### [INSTRUCTIONS TO FOLLOW]
The lines from the start of the listing through the line containing "ML-r2SCAN run on amorphous SiO2/HfO2 interface" should be printed exactly, and no other lines should be printed.

### [DATA RECORDS]
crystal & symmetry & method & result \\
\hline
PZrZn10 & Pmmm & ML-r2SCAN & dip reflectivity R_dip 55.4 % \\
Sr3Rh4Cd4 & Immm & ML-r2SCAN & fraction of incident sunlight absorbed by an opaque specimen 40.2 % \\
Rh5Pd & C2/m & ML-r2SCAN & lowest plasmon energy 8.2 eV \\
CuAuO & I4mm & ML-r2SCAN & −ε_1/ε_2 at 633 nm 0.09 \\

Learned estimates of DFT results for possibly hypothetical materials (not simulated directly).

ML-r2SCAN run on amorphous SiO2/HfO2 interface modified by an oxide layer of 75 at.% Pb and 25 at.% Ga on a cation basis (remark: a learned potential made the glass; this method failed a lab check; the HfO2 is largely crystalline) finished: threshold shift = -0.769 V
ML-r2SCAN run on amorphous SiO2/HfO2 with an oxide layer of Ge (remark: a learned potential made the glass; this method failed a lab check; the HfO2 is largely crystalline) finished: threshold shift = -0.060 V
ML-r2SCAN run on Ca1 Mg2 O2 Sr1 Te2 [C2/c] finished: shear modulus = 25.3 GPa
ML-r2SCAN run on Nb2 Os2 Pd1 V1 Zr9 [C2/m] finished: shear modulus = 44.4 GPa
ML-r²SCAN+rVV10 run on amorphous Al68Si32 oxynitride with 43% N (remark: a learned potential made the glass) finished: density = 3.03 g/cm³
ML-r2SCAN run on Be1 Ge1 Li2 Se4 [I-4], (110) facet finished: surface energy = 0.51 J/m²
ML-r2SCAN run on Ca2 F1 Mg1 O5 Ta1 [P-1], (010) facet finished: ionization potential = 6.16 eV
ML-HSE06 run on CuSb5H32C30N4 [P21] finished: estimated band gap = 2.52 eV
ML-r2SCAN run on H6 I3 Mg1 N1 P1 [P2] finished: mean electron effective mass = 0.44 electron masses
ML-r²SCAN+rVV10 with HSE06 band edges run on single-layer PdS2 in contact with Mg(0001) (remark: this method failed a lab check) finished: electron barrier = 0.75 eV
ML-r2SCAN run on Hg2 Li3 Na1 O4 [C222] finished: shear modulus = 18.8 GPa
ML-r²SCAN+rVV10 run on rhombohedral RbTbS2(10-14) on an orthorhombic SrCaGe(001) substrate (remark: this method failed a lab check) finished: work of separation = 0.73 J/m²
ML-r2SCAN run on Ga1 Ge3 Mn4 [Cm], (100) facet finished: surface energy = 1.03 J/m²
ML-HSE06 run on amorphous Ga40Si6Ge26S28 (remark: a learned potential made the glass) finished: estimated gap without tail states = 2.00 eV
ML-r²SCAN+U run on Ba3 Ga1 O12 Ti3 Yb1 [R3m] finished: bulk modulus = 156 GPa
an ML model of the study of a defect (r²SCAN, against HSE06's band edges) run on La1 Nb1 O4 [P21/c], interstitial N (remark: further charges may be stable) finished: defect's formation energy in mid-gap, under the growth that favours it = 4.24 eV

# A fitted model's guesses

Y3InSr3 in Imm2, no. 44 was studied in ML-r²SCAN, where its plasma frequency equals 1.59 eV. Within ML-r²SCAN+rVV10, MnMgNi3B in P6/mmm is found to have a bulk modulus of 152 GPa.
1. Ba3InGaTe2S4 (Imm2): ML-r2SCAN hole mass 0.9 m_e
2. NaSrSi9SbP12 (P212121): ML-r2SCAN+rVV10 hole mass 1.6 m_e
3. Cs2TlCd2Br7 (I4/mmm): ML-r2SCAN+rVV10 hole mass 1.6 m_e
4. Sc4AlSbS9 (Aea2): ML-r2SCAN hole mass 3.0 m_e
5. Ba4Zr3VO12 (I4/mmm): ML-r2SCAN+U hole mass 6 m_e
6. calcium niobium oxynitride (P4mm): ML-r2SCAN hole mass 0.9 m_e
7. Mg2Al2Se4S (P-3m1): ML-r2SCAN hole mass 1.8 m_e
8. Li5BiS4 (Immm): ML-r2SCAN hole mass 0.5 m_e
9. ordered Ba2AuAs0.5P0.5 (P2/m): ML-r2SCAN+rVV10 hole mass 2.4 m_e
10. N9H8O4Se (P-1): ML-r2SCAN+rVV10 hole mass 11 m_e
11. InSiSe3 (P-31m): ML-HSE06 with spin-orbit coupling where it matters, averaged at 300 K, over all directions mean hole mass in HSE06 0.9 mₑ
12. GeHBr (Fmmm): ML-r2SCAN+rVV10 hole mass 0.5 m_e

### [EXERCISE ANSWER]
crystal & symmetry & method & result \\
\hline
PZrZn10 & Pmmm & ML-r2SCAN & dip reflectivity R_dip 55.4 % \\
Sr3Rh4Cd4 & Immm & ML-r2SCAN & fraction of incident sunlight absorbed by an opaque specimen 40.2 % \\
Rh5Pd & C2/m & ML-r2SCAN & lowest plasmon energy 8.2 eV \\
CuAuO & I4mm & ML-r2SCAN & −ε_1/ε_2 at 633 nm 0.09 \\

Learned estimates of DFT results for possibly hypothetical materials (not simulated directly).

ML-r2SCAN run on amorphous SiO2/HfO2 interface modified by an oxide layer of 75 at.% Pb and 25 at.% Ga on a cation basis (remark: a learned potential made the glass; this method failed a lab check; the HfO2 is largely crystalline) finished: threshold shift = -0.769 V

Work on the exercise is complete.